● **Task directions**
Only the lines below starting at the one that contains "HISS run on" and ending at the one that contains "TM run on Fr2Tl3I5" are to be reproduced, exactly and with both ends kept.

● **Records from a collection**
_ _ _ _ _

DFT (PBEsol) run on lithium vanadium selenide (LiVSe2) [#160] (remark: without LO-TO splitting) finished: highest optical phonon frequency at Γ = 362 cm⁻¹
r2SCAN+rVV10 run on Si2C [#119], (100) surface plane, d_slab = 6.5 Å (remark: doubtful: the k-mesh, or the interpolation on it, may be too coarse) finished: work function Φ = 4.58 eV
r2SCAN meta-GGA run on MnFe5PdNi3 [P4mm], Mo substituting for Fe (site 2 of 5), 10% Mo finished: cell parameter a = 2.593 Å, c lattice constant = 18.21 Å, mean dopant–neighbour distance over the 12 closest atoms = 2.575 Å, lattice volume change on a per-atom basis = 0.952 %
r2SCAN+rVV10 run on Mo3WSe7Te [#6], neutral Se-on-Mo antisite (next to 4 Se and 2 Te), simulation box of 24 atoms finished: average outward movement of the atoms coordinating the defect site = 0.211 Å, maximum atomic displacement in the host lattice = 0.608 Å
DFT (PBEsol) run on zinc telluride (ZnTe) [#59], (010) surface plane, d_slab = 6.6 Å finished: calculated energy band gap = 1.42 eV [observed: bulk ZnTe (cubic, F-43m): band gap = 2.25 eV (300 K)]
HSE06+D3(BJ) run on Hf4SSe4Te3 [P1], Ta substituting for Hf (next to 2 Se and 4 Te), 1 in 8 finished: N(E) within ~0.4 eV of EF = 0.214 states/eV per atom
HISS run on LaAu2AgAl2 intermetallic [#164], (11-20) surface plane, d_slab = 11.0 Å finished: work function Φ = 4.05 eV
TM run on Fr2Tl3I5 [C2/m] finished: calculated largest eigenvalue gap in the neighborhood of the Fermi level = 2.728 eV, calculated E_LUMO − E_HOMO = 2.728 eV
DFT (PBEsol) run on YZnSn intermetallic [#194], Cd substituting for Sn, 1/12 substitution (remark: doubtful) finished: substitution energy E_sub = 0.96 eV
vdW-DF2 run on iridium cobalt lead oxide (IrCoPbO6) [#149], neutral interstitial Cu atom, simulation box of 27 atoms finished: spin polarization near EF = -7.24 %, total magnetization of the cell = 3.109 Bohr magnetons, maximum site-projected spin moment = 0.399 Bohr magnetons
optB88-vdW run on CaPt4Al6 intermetallic [#187], Ge substituting for Al (5-fold site), 1/18 substitution finished: N(E) within ~0.4 eV of EF = 0.358 states/eV per atom
HSEsol run on Th2S2SeH2 [#166], atomically thin sheet, number of layers: 1 finished: calculated smallest direct gap = 3.818 eV, orientationally averaged effective hole mass (harmonic average) = 0.821 m_0
GW (G0W0 from PBEsol) run on CdMgSeTe [#160], (11-20) surface plane, d_slab = 4.4 Å finished: calculated smallest direct gap = 4.442 eV
r2SCAN meta-GGA run on Sc3As2Se [#71], (100) surface plane, d_slab = 7.6 Å finished: work function Φ = 3.67 eV
DFT (PBEsol) run on lanthanum nickel copper oxide (La2NiCuO6) [#148] (remark: without LO-TO splitting) finished: highest optical phonon frequency at Γ = 610 cm⁻¹
r2SCAN+SOC run on Ta3Ag intermetallic [#223] finished: calculated energy band gap = 0.00 eV
r2SCAN meta-GGA run on Sc6MnGa5 intermetallic [#71], Mg substituting for Sc (next to 6 Ga, 2 Mn and 6 Sc), 1/12 substitution finished: N(E) within ~0.4 eV of EF = 0.383 states/eV per atom
DFT-LDA run on AuCu5Sn4 [P1], neutral Cu vacancy (next to 2 Au, 3 Cu and 5 Sn), 30-atom cell finished: N(E) within ~0.4 eV of EF = 0.335 states/eV per atom
MACE-MPA-0 (machine-learned potential) run on Y2CN2O2 [#164], (11-20) surface plane, d_slab = 7.4 Å finished: surface energy per unit area = 0.99 J m⁻²
r2SCAN meta-GGA run on barium gold indium germanide (Ba2AuIn4Ge3) [#115], neutral vacant Ge site (4-fold site), 30-atom cell, chemical potentials of the pure elements finished: E_form = -0.08 eV
DFT (PBEsol) run on FeSi-type RuGe, Cl substituting for Ge, 1/16 substitution (remark: doubtful) finished: total magnetization of the cell = 0.350 Bohr magnetons, maximum site-projected spin moment = 0.037 Bohr magnetons
OFR2 run on InAlGa2As2Sb2 [#12] (remark: doubtful: it includes the strain energy of another functional's geometry) finished: formation enthalpy = -0.09 eV per atom
PBEsol+D3(BJ) run on cadmium bromide (CdBr2), Tl substituting for Cd in a sheet, 1/12 substitution finished: total magnetization of the cell = 1 Bohr magnetons, maximum site-projected spin moment = 0.278 Bohr magnetons
DFT (PBEsol) run on Mg2SeTe [#123] finished: elastic stiffness coefficient c33 = 112.1 GPa, elastic stiffness coefficient c44 = 34.37 GPa, ν (Hill average) = 0.229, longitudinal wave speed cL in a polycrystal = 4.798 km s⁻¹, polycrystalline transverse sound velocity = 2.846 km s⁻¹, θD^el = 329.4 K
DFT (PBEsol) run on LaYAuZn intermetallic [#216], Ag substituting for Au, 1/8 substitution finished: substitution energy E_sub = 0.99 eV
rev-vdW-DF2 run on gold antimonide (Au7Sb3) [#2], neutral Au-on-Sb antisite (10-fold site), simulation box of 30 atoms finished: N(E) within ~0.4 eV of EF = 0.384 states/eV per atom
HSE06 hybrid DFT run on Zr2TaRh intermetallic [#123], neutral Rh-on-Zr antisite, 32-atom cell, chemical potentials of the pure elements (remark: doubtful: it includes the strain energy of another functional's geometry) finished: E_form = -0.15 eV
SevenNet-l3i5 (machine-learned potential) run on Ba2Zn [I4/mcm] finished: lowest optical phonon frequency at Γ (imaginary shown as negative) = 29.12 cm⁻¹
r2SCAN meta-GGA run on WMoCr intermetallic [#156], (11-20) surface plane, d_slab = 8.6 Å finished: ⟨dNN⟩ = 2.555 Å, slab thickness d between the centres of the outermost atoms = 6.492 Å, min. internuclear distance = 2.496 Å
r2SCAN+SOC run on ScNbRuRh intermetallic [#216], neutral Ru-on-Sc antisite, 32-atom cell, chemical potentials of the pure elements finished: E_form = 1.79 eV
MACE-MPA-0 (machine-learned potential) run on Ti4MoBi [C2/m], (010) surface, 3.4 Å film finished: surface energy per unit area = 1.51 J m⁻²
DFT-LDA run on MgZnBi intermetallic, neutral Mg-on-Zn antisite in a sheet, simulation box of 24 atoms (remark: doubtful) finished: work function Φ = 4.06 eV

_ _ _ _ _

● **Written solution**
HISS run on LaAu2AgAl2 intermetallic [#164], (11-20) surface plane, d_slab = 11.0 Å finished: work function Φ = 4.05 eV
TM run on Fr2Tl3I5 [C2/m] finished: calculated largest eigenvalue gap in the neighborhood of the Fermi level = 2.728 eV, calculated E_LUMO − E_HOMO = 2.728 eV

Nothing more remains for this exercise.